▶ _What the task requires_: Below are the entries. Transcribe exactly the lines from the one with "a free-standing Hf0.5Zr0.5O2" through the one with "Within r²SCAN, polar", ends included, and leave out all others.

*** Given records ***

Within RPBE//rev-vdW-DF2, chain-C6 adsorbed on Al-terminated Al3Ta(110) (chain-C6: a chain of bare carbon atoms) (remark: the same calculation in rev-vdW-DF2 missed its lab check) is found to have a formation energy (against CH4(g) and H2(g)) of 12.84 eV.
A Ga atom (with a share of the trapped electrons; neighbours O at 1.84, 1.89 and 1.92 Å; nearest metal In at 2.57 Å; 2.71 Å from the defect) at interstitial H (charge -1; as a hydroxyl; nearest metals In at 2.6 Å, Ga at 2.7 Å, In at 2.7 Å, In at 3.1 Å and Zn at 3.2 Å) in amorphous In-Ga-Zn oxide (In:Ga:Zn = 10:1:1) was studied in r²SCAN ΔSCF (remark: not checked against measurements; a learned potential made the glass; metals trap two of the electrons, and in HSE06 such forms are almost never as stable as charge +1; includes a lasting rearrangement of the glass; without the cell's charged background, about 0.2 eV higher per unit of positive charge), where its core-level Ga 2p binding-energy shift (relative to its element's mean in the defect-free film) equals -0.25 eV.
Within PBE0-D3(BJ)/SMD//B3LYP-D4, the aqueous reaction between the HF2⁻ anion and SiH3-Cl that breaks the Si–Cl bond (3 further explicit waters, etchant at 1 mol/L, associative path) (remark: this method missed its lab check; no saddle was found, so a constrained structure stands in for it) is found to have a Gibbs energy of the first transition state relative to the separated reactants (Si-F forms, 25 °C) of 25.4 kJ/mol and a Gibbs energy of the second transition state relative to the separated reactants (Si-Cl breaks, 25 °C) of -0.3 kJ/mol.
Within LAK on r²SCAN geometries, an O atom (bonded to 1 In and 3 Zn at 1.97 to 2.08 Å) in amorphous oxide of In and Zn in the atomic ratio 1:3 (defect-free, quenched sample 4) (remark: such values missed their lab check; a learned potential made the glass) is found to have a quadrupole coupling C_Q of ¹⁷O of -2.00 MHz.
Within RPBE//PBE0-D3(BJ), the gas-phase reaction Al(CH3CH(CH2)CH3)2(iPr-amd) → AlH(CH3CH(CH2)CH3)(iPr-amd) + CH3C(CH2)CH3 (iPr-amd: N,N'-diisopropylacetamidinate) (remark: the same calculation in ωB97M-V missed its lab check) is found to have a reaction enthalpy at 298 K of 54.0 kJ/mol.
Within r²SCAN, an O atom (bonded to 2 In and 2 Ga; 3.36 Å from the defect) at interstitial H (charge -1; as H on metal; nearest metals Ga at 1.5 Å, Zn at 2.6 Å, Ga at 3.0 Å, Ga at 3.0 Å and Ga at 3.1 Å) in amorphous In-Ga-Zn-O (In:Ga:Zn = 1:3:2) (remark: not checked against measurements; a learned potential made the glass; usually not the lowest form at this charge; without the cell's charged background, about 0.2 eV higher per unit of positive charge; with the core hole its sign may differ) is found to have an initial-state O 1s binding-energy shift (relative to its element's mean in the defect-free film) of 0.02 eV and an initial-state O 1s binding-energy shift (relative to the same atom without the defect) of -0.38 eV.
tetragonal (P42/nmc) HfO2 with Zr on 50% of the cation sites, with the dopants filling adjacent cation planes in turn, normal to the polar phase's a axis (stress-free, Hf16Zr16O64 cell) was studied in LDA, where its shortest edge of the pseudocubic cell equals 5.017 Å, its middle edge of the pseudocubic cell equals 5.017 Å and its longest edge of the pseudocubic cell equals 5.107 Å.
Ga-O bond cleavage by HCl in aqueous solution in Ga(OH)2(H2O)-OSn(OH)3 (a cluster model for In, Ga, Zn or Sn oxides such as IGZO or ITO) (3 further explicit waters, etchant at 1 mol/L, its parts already together, a path on which the metal first binds the new group) was studied in ωB97M-V/C-PCM//B3LYP-D4 (remark: this method missed its lab check; includes the metal's uptake of water; the metal may hold too few waters; forms with a further bridge, which can be much lower, were left out), where its Gibbs energy of the reactant complex relative to the separated reactants (25 °C) equals -108.3 kJ/mol, its Gibbs energy of the first transition state relative to the separated reactants (Ga-Cl forms and H transfer, 25 °C) equals -92.8 kJ/mol, its Gibbs energy of the intermediate relative to the separated reactants (with the bond whole and a new group other than water on the metal, 25 °C) equals -117.8 kJ/mol and its Gibbs energy of the product complex relative to the separated reactants (25 °C) equals -104.7 kJ/mol.
Within ωB97M-V//ωB97X-D3(BJ), gaseous NiCp (name: (cyclopentadienyl)nickel) (remark: not checked against measurements) is found to have a vertical electron affinity of 0.50 eV.
Within transition-state theory on ωB97M-V//r²SCAN+rVV10, PH3 adsorbed on Si(100)-(2×1), with one H on each dimer atom (1.18 nm² cell, gas at 10 Pa) (remark: not checked against measurements) is found to have a log10 of the equilibrium fractional coverage by the intact molecule, ignoring reactions (250 °C) of -8.1.
a free-standing Hf0.5Zr0.5O2 slab (parent phase: polar orthorhombic Pca21, orientation: (111), cation layers: 2) (polar axis c, Hf and Zr in alternate planes, with 4 H2O taken up on each face per 45 Å² cell) was studied in r²SCAN on r²SCAN+rVV10 geometries (remark: not checked against measurements), where its energy of the crystal that it was cut from relative to the bulk monoclinic (P21/c) phase equals 54.6 meV per cation.
Within r²SCAN, polar Pca2₁ ZrO2 with cation-site fractions of 6.25% Y and 6.25% Ta (stress-free, one quasi-random Zr28Y2Ta2O64 cell, single domain, axis 1 the long one and 3 along the polarization as counted from fluorite) (remark: not checked against measurements) is found to have an elastic constant C44 of 84 GPa, an elastic constant C55 of 81 GPa and an elastic constant C66 of 118 GPa.
the first transition state in the aqueous cleavage of the Si-O bond of Si-OH at a corner of the cage Si4O6, whose other corners bear H (a cluster model of SiO2) by HF (3 further explicit waters, etchant at 1 mol/L, associative path; at this point: Si-F forms) was studied in ωB97M-V/SMD//B3LYP-D4, where its Si-O Wiberg bond order (bond to the leaving group) equals 0.82, its intrinsic atomic orbital charge on the central Si equals 1.91 e, its intrinsic atomic orbital charge on the leaving O equals -0.88 e and its Si-F Wiberg bond order (forming bond) equals 0.16.
Within r²SCAN+rVV10//rev-vdW-DF2, the reaction RhCl(PF3)2* → RhCl(PF3)* + PF3* on Rh(111) precovered with 10.2 Si per nm² (1.57 nm² cell) (remark: the same calculation in rev-vdW-DF2 missed its lab check on clean surfaces' barriers; an adsorbed state may be short-lived; it may split as it lands; the surface itself rearranges; only an estimate, as no saddle converged; the slab's lower magnetic state isn't used) is found to have an activation barrier from the adsorbed reactant of 0.58 eV.
The reaction SiMe2(nBu)(NMe2) → SiMe2(nBu)* + NMe2* (SiMe2(nBu)(NMe2) = butyl(dimethylamino)dimethylsilane) on bare W(110) (1.13 nm² cell) was studied in r²SCAN+rVV10 (remark: this method missed its lab check on barriers; a lower path may exist; crowded by its periodic images), where its activation barrier (from the adsorbed state) equals 0.54 eV and its transition-state energy (relative to the separated reactants) equals -1.18 eV.
Within GGA-PBEsol, the band of the bend of OH bonded to Si (the 3rd highest in wavenumber of 3 such; one mode per cell) at the reacting site after the step O-H* + Mo(NtBu)2(NMe2)2 → O-Mo(NtBu)2(NMe2)* + HNMe2 on α-cristobalite SiO2(101) with 4.9 single silanols per nm² (1.6 nm² cell) (remark: not checked against measurements; the product may have lower forms; less sure, as it couples to atoms that were held; rough, from few k-points) is found to have an infrared intensity (per cell, summed over both in-plane directions) of 11 km/mol.
one Nb atom on free-standing monolayer 1H-MoS2 with one Mo vacancy (where it lands) was studied in r²SCAN+rVV10, where its Bader charge of Nb equals 1.72 e, its Hirshfeld moment of Nb equals 0.13 μB, its net spin moment equals 1 μB, its shortest Nb-S distance equals 2.44 Å and its shortest Nb-Mo distance equals 3.19 Å.
Within r²SCAN+rVV10, the reaction O-[C4H12NSi]* + MoCl5 → O-MoCl4* + [C4H12NSi]Cl at a full inhibitor layer of bis(dimethylamino)dimethylsilane (bound by SiMe2(NMe2)2 + H* → SiC4H12N* + C2H7N; 1.7 per nm²) on amorphous HfO2 with 6.7×10¹⁴ OH/cm² (1.19 nm² cell) (remark: an unconfirmed saddle; one patch of a glass that a learned potential made; other bonds change too) is found to have a Bader charge of the reacting O atom at the transition state of -0.98 e, a Bader charge of the reacting Si atom at the transition state of 2.97 e, a Bader charge of the reacting Mo atom at the transition state of 2.21 e and a Bader charge of the reacting Cl atom at the transition state of -0.65 e.
The H–vacancy complex (H_i–v_Si) in zinc blende Si0.5Ge0.5 (an ordered alloy, charge 0, spin 1/2, about Cs symmetry, nucleus: H with 1 Ge at 1.54 Å, part of the defect, 2.82 Å from the atom with the most spin) was studied in HSE, where its isotropic ¹H hyperfine coupling a equals 0.10 MHz, its axial ¹H hyperfine coupling b (A∥ = a + 2b) equals 3.19 MHz and its net spin on the atom (in its Voronoi cell) equals 0.043 electrons.
Within LAK on r²SCAN geometries, a Zn atom (neighbours O at 1.92, 1.93 and 2.01 Å; H at 1.66 Å; nearest metal Zn at 2.93 Å; 1.66 Å from the defect) at interstitial H (charge -1; as H on metal; nearest metals Zn at 1.7 Å, Zn at 1.7 Å, Ga at 2.8 Å, Zn at 3.4 Å and Ga at 3.5 Å) in InGaZnO4 (amorphous) (remark: such values missed their lab check; a learned potential made the glass; usually not the lowest form at this charge; includes a lasting rearrangement of the glass) is found to have a quadrupole coupling C_Q of ⁶⁷Zn of 10.3 MHz and a field-gradient asymmetry η of 0.69.
Within HSE06 at r²SCAN's lattice, the H–Cu complex (H_i–Cu_Zn) in ZnO (charge +1, Cs symmetry, local vibrational mode: the highest of 4, mainly a stretch of O-H) is found to have a harmonic wavenumber of 3770 cm-1.
[BaF(H2O)7]+ (solvent: water) (dodecahedral, singlet) was studied in ωB97M-V/SMD//B3LYP-D4 with 12 explicit outer waters, where its total intrinsic atomic orbital charge on the outer waters equals 0.29 e.
gaseous SiH2(iBu) (name: dihydrido(isobutyl)silicon) was studied in ωB97M-V//ωB97X-D3(BJ), where its change in the cation's energy on relaxing from the neutral's geometry equals -1.15 eV and its change in the anion's energy on relaxing from the neutral's geometry equals -0.57 eV.
Within HSE, Sc3MgRu2 (space group P4/mmm) (remark: not checked against measurements) is found to have a Fermi surface area summed over both spins of 24.6 Å⁻², a mean Fermi velocity of 5.90 ×10⁵ m/s and a density of states at the Fermi level of 0.540 states/(eV atom).
Within PBEsol ΔSCF on r²SCAN+rVV10 geometries, a Xe atom (bonded to Ti of the surface) of reacted XeF2 (split into Xe (on Ti) and 2 × F (on Ti)) on pristine (001) facet of C54-type TiSi2 (coverage 0.64 per nm²) (remark: not checked against measurements; the thin slab distorts; the surface is metastable, as it has a lower form; other products may be lower) is found to have a core-level Xe 3d5/2 binding-energy shift (relative to Xe bonded to 2 F in gaseous XeF2, after adding the adsorbate-free surface's work function) of -4.66 eV.
Within LC-ωPBE-D3(BJ)/SMD//B3LYP-D4, silicon–hydrogen bond hydrolysis in Si(OH)3-H by liquid water (3 further explicit waters, in pure water, associative path) (remark: this method missed its lab check; the change with temperature is unreliable) is found to have a log10 of the Eyring rate per bond in s⁻¹ (80 °C, in pure water) of -4.2 and a log10 of the Eyring rate per bond in s⁻¹ (160 °C, in pure water) of -2.6.
Within r²SCAN-D4/SMD//B3LYP-D4, the aqueous oxidation of the Si-C bond of Si(OSiH3)3-CH3 (a cluster model of a low-k organosilicate) by peracetic acid (3 further explicit waters, etchant at 1 mol/L, multistep oxidation) (remark: this method missed its lab check) is found to have a Gibbs energy of the reactant complex relative to the separated reactants (25 °C) of 25.4 kJ/mol, a Gibbs energy of the intermediate relative to the separated reactants (adduct, 25 °C) of 85.7 kJ/mol, a Gibbs energy of the second transition state relative to the separated reactants (C-O forms, Si-C breaks, O-O breaks and H transfer, 25 °C) of 107.8 kJ/mol and a Gibbs energy of the product complex relative to the separated reactants (25 °C) of -305.1 kJ/mol.
an isolated pair of neutral Na and Hf atoms (lowest electronic state found, spin-unrestricted) was studied in scalar-relativistic Hartree-Fock (remark: unlike r2SCAN's), where its net number of unpaired spins (0.9 Å apart) equals 3, its net number of unpaired spins (1 Å apart) equals 3 and its net number of unpaired spins (1.1 Å apart) equals 3.
Within rev-vdW-DF2, CH3N adsorbed on Ru/Si-terminated CsCl-type RuSi(110) (remark: this method missed its lab check) is found to have a formation energy (against CH4(g), NH3(g) and H2(g)) of 0.58 eV.
Within LC-ωPBE-D3(BJ)/SMD//B3LYP-D4, the aqueous cleavage of the Si-C bond of SiF3-CH3 (a cluster model of a low-k organosilicate) by water (3 further explicit waters, in pure water, an alternative to the lowest path found, associative path) (remark: this method missed its lab check) is found to have a Gibbs energy barrier at 25 °C (largest rise from the reactants or any minimum reached first) of 149.8 kJ/mol.
Intact adsorbed TaF5 on (0001) surface of β-Si3N4 with NH2 and NH coverages of 6.0 and 6.0 nm⁻² (coverage 0.67 per nm²) was studied in r²SCAN on r²SCAN+rVV10 geometries, where its shift of the vacuum level by the adsorbate (relative to the adsorbate-free surface) equals 1.10 eV.
Within PBEsol on r²SCAN geometries, vacancy-assisted W migration in Ti3SiC2 (space group P63/mmc) (on Si's site, paired with a vacancy of Si) (remark: not checked against measurements; activation energies built on it missed their lab check) is found to have a migration barrier (within the (001) plane) of 0.99 eV and a top of the highest hop in which the guest moves (above the lowest guest-vacancy pair) of 0.99 eV.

*** End of Given records ***

▶ _Task solution_:
a free-standing Hf0.5Zr0.5O2 slab (parent phase: polar orthorhombic Pca21, orientation: (111), cation layers: 2) (polar axis c, Hf and Zr in alternate planes, with 4 H2O taken up on each face per 45 Å² cell) was studied in r²SCAN on r²SCAN+rVV10 geometries (remark: not checked against measurements), where its energy of the crystal that it was cut from relative to the bulk monoclinic (P21/c) phase equals 54.6 meV per cation.
Within r²SCAN, polar Pca2₁ ZrO2 with cation-site fractions of 6.25% Y and 6.25% Ta (stress-free, one quasi-random Zr28Y2Ta2O64 cell, single domain, axis 1 the long one and 3 along the polarization as counted from fluorite) (remark: not checked against measurements) is found to have an elastic constant C44 of 84 GPa, an elastic constant C55 of 81 GPa and an elastic constant C66 of 118 GPa.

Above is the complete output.